Problem details
Work through the data below and copy out every line where "twin" is found.

Dataset entries
Segment Open
Crystal, Symmetry, Case, Functional, Remark, Result
hexagonal SiC, P63mc, "substitutional Zr on the Si site at the (3,1) single Shockley stacking fault on the (0001) plane, 4H polytype, Zhdanov numbers counted towards the Si face, charge 0, relative to its cubic site in the bulk", HSE06 on r2SCAN geometries (VASP), not checked against measurements, relative energy of the site in a cubic-stacked layer 0.9 Å from the fault centre towards the anion-terminated face 0.233 eV; site energy at 1.6 Å from the fault center toward the cation face (hexagonal stacking) 0.216 eV; site energy at 4.1 Å from the fault center toward the cation face (hexagonal stacking) -0.011 eV
cubic GaAs, F-43m, "interstitial hydrogen at a (110) antiphase domain boundary, after sliding sideways from the ideal structure, charge +1, relative to its lowest site in the bulk", r2SCAN (VASP), not checked against measurements, E_site at d = 0.0 Å from the fault center (next to 2 Ga) -0.781 eV; E_site at d = 1.0 Å from the fault center (next to 1 As) -0.039 eV; E_site at d = 1.8 Å from the fault center (next to 1 As) -0.044 eV; E_site at d = 2.3 Å from the fault center (next to 1 As) -0.007 eV; E_site at d = 3.1 Å from the fault center (next to 1 As) 0.021 eV; E_site at d = 4.0 Å from the fault center (next to 1 As) 0.008 eV
Ge, Fd-3m, "Sb on Ge's site at the coherent twin boundary on (111), charge +1, relative to its site in the bulk", PBEsol on rescaled r2SCAN geometries (VASP), not checked against measurements, "site energy ΔE in a hexagonal (ABA) stacking environment, 1.2 Å from the central plane of the planar defect -0.053 eV; site energy at 2.1 Å from the fault center (cubic stacking) -0.028 eV"
cubic Si, Fd-3m, "Sb_Si at the ESF on the (111) plane, charge +1, relative to its site in the bulk", HSE06 on r2SCAN geometries (VASP), not checked against measurements, "site energy at 1.2 Å from the fault center (cubic stacking) 0.000 eV; site energy ΔE in a hexagonal (ABA) stacking environment, 2.0 Å from the central plane of the planar defect -0.045 eV"
cubic GaP, F-43m, "substitutional Sn on the P site at the (111) intrinsic stacking fault, charge -1, relative to its site in the bulk on the polar fault's lower-energy side", r2SCAN (VASP), not checked against measurements; uncertain by about 0.005 eV from the potential step across the fault, "relative defect energy ΔE at a hexagonal (h) site 0.4 Å from the fault mid-plane towards the anion-polar face -0.042 eV; site energy at 2.8 Å from the fault center toward the cation face (hexagonal stacking) -0.035 eV; relative energy of the site in a cubic-stacked layer 3.6 Å from the fault centre towards the anion-terminated face -0.004 eV; E_seg (cubic stacking, 5.9 Å from the fault midplane toward the cation face) 0.000 eV; relative energy of the site in a cubic-stacked layer 9.9 Å from the fault centre towards the anion-terminated face 0.003 eV"
cubic Al, Fm-3m, "F interstitial at the (111) intrinsic stacking fault, relative to its lowest site in the bulk", RPBE on rescaled r2SCAN geometries (VASP), not checked against measurements, E_site at d = 2.9 Å from the fault center (next to 4 Al) -0.013 eV
cubic InP, F-43m, "Sn substituting for In at the (111) coherent twin boundary, a rotation twin, charge +1, relative to its site in the bulk on the polar fault's lower-energy side", PBEsol on rescaled r2SCAN geometries (VASP), not checked against measurements; uncertain by about 0.005 eV from the potential step across the fault, "relative defect energy ΔE at a hexagonal (h) site 1.3 Å from the fault mid-plane towards the anion-polar face 0.014 eV; E_seg (cubic stacking, 2.1 Å from the fault midplane toward the cation face) -0.002 eV"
Segment Closed
Exercise solution
Ge, Fd-3m, "Sb on Ge's site at the coherent twin boundary on (111), charge +1, relative to its site in the bulk", PBEsol on rescaled r2SCAN geometries (VASP), not checked against measurements, "site energy ΔE in a hexagonal (ABA) stacking environment, 1.2 Å from the central plane of the planar defect -0.053 eV; site energy at 2.1 Å from the fault center (cubic stacking) -0.028 eV"
cubic InP, F-43m, "Sn substituting for In at the (111) coherent twin boundary, a rotation twin, charge +1, relative to its site in the bulk on the polar fault's lower-energy side", PBEsol on rescaled r2SCAN geometries (VASP), not checked against measurements; uncertain by about 0.005 eV from the potential step across the fault, "relative defect energy ΔE at a hexagonal (h) site 1.3 Å from the fault mid-plane towards the anion-polar face 0.014 eV; E_seg (cubic stacking, 2.1 Å from the fault midplane toward the cation face) -0.002 eV"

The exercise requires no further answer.